» Work instruction: Whichever lines of the material contain "neutral", copy each of them.

::::::

Machine-learning estimates for known or invented materials (not simulated directly).

## Ti₄V₃Hg₂Ge₂C₄ in Pmm2
ML-r2SCAN results
elastic constant C44: 57.4 GPa

## LaRuRh₂B (lanthanum ruthenium rhodium boride) in P4/mmm
ML-r2SCAN results
elastic constant C44: 67.7 GPa

## Ag₂CdSiS₄ in I4̄2m
ML-r2SCAN results
elastic constant C44: 19.0 GPa

## Y-Pt-Zn compound Y₄PtZn₃ in P4/mmm
ML-r2SCAN results
elastic constant C44: 43.3 GPa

Neural-network predictions for known or invented materials

ML-HSE06 run on CaGa₂AlON₃ (P6₃mc) finished: estimated minimum direct energy gap = 3.53 eV
ML-r2SCAN+rVV10 run on YAgTeSe (Cmm2) finished: estimated minimum direct energy gap = 1.20 eV
ML-HSE06 run on MgFeMo(PO₄)₂F₂ (P1̄) finished: estimated minimum direct energy gap = 1.95 eV
ML-HSE06 run on BaSb2N4 (Cc) finished: estimated minimum direct energy gap = 2.70 eV
ML-HSE06 run on C₁₁Li₁₂N₂O₃S (P1̄) finished: estimated minimum direct energy gap = 2.64 eV
ML-r2SCAN+U run on Lu2Ge2O7 (Fd-3m) finished: estimated minimum direct energy gap = 4.30 eV
ML-HSE06 run on La₃YO₆ (lanthanum yttrium oxide) (P1̄) finished: estimated minimum direct energy gap = 5.28 eV
ML-r2SCAN run on Ag₂GaBO₄ (P1) finished: estimated minimum direct energy gap = 1.18 eV
ML-r2SCAN+U+rVV10 run on Rb2NaCrBr6 (P21/c) finished: estimated minimum direct energy gap = 2.21 eV
ML-r2SCAN+rVV10 run on CaUBr6 (C2/c) finished: estimated minimum direct energy gap = 1.12 eV
ML-HSE06 run on KLuBr₄ (potassium lutetium bromide) (P2/c) finished: estimated minimum direct energy gap = 5.54 eV
ML-HSE06 run on K2Si2S5 (C2/c) finished: estimated minimum direct energy gap = 4.34 eV
ML-HSE06 run on Li₆CeO₅ (lithium cerium oxide) (Cmcm) finished: estimated minimum direct energy gap = 4.35 eV
ML-r2SCAN+rVV10 run on CsKBe2As2 (P4mm) finished: estimated minimum direct energy gap = 1.39 eV
ML-r2SCAN+rVV10 run on CsNa₂In₃Cl₆ (cesium sodium indium chloride) (C2/m) finished: estimated minimum direct energy gap = 3.00 eV
ML-PBEsol run on SnGeO₃ (P3̄1m) finished: estimated minimum direct energy gap = 2.16 eV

ML-r2SCAN on a learned potential's paths predicts that Mg vacancy (V_Mg) diffusion in Mg₄IrO₆ in R-3c, rhombohedral (path: the easiest) has an E_mig of 1.07 eV.

ML-r2SCAN with HSE06 band edges gives a Sn-on-Zn antisite defect (SnZn) in Li₂ZnSnS₄ in Pmn2₁, orthorhombic (defect formation energy minimized over growth conditions) (remark: further charges may be stable) a formation energy (EF = Eg/2) of 0.79 eV.

ML-r2SCAN+rVV10 with HSE06 band edges gives a H interstitial defect (Hᵢ) in ordered MoSe₀.₅S₁.₅ in P3m1, trigonal (defect formation energy minimized over growth conditions) (remark: further charges may be stable) a formation energy (EF = Eg/2) of 1.68 eV.

ML-DFT-HSE06 predicts that In₃O₄ in P2₁2₁2, orthorhombic has a predicted energy band gap of 0.81 eV.

ML-DFT-r2SCAN predicts that a neutral Gd vacancy in Gd3Pa3Al4O18 in P2/c (Gd-rich) has an energy of formation of 14.34 eV.

an ML model of a dielectric-dependent hybrid with spin–orbit coupling predicts that the β-(AlₓGa₁₋ₓ)₂O₃ (x = 0.125)–β-Ga₂O₃ heterointerface, coherently strained to (001)-oriented β-Al₀.₇₅In₀.₅Ga₀.₇₅O₃ (remark: this method failed a lab check) has a valence-band offset (β-Al₀.₂₅Ga₁.₇₅O₃ minus β-Ga₂O₃) of 0.01 eV.

ML-r2SCAN+rVV10 predicts that AgGaSnTe₄ in I-4, tetragonal has a hole eff. mass of 0.48 m₀.

ML-r2SCAN+rVV10 gives a-TaGaSbSe (atomic ratio Ta:Ga:Sb:Se = 19:12:14:55) (remark: a learned potential made the glass) an energy of formation ΔEf of -0.58 eV atom⁻¹.

ML-DFT-r2SCAN gives Ba2SrGa4Ge2Sb2Te14 in P212121 an electron band mass of 0.52 m₀.

ML-DFT-r2SCAN predicts that a neutral vacancy on the Rh sublattice (VRh) in Co₉Ag₅As₁₂Pd₇Rh₃ in Pm, monoclinic (under rhodium-rich conditions) has an energy of formation of 1.02 eV.

ML-DFT-r2SCAN gives an Al₃Pd/a-Al₂O₃ stack (remark: a learned potential made the glass) an unrelaxed interfacial separation energy per unit area of 1.61 J/m^2.

ML-DFT-HSE06 gives a (0001) slab of NaAgCeCl₆ in P-31c, trigonal (from the bulk band edges) an ionization energy of 7.95 eV.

::::::

» Result of the exercise:
ML-DFT-r2SCAN predicts that a neutral Gd vacancy in Gd3Pa3Al4O18 in P2/c (Gd-rich) has an energy of formation of 14.34 eV.
ML-DFT-r2SCAN predicts that a neutral vacancy on the Rh sublattice (VRh) in Co₉Ag₅As₁₂Pd₇Rh₃ in Pm, monoclinic (under rhodium-rich conditions) has an energy of formation of 1.02 eV.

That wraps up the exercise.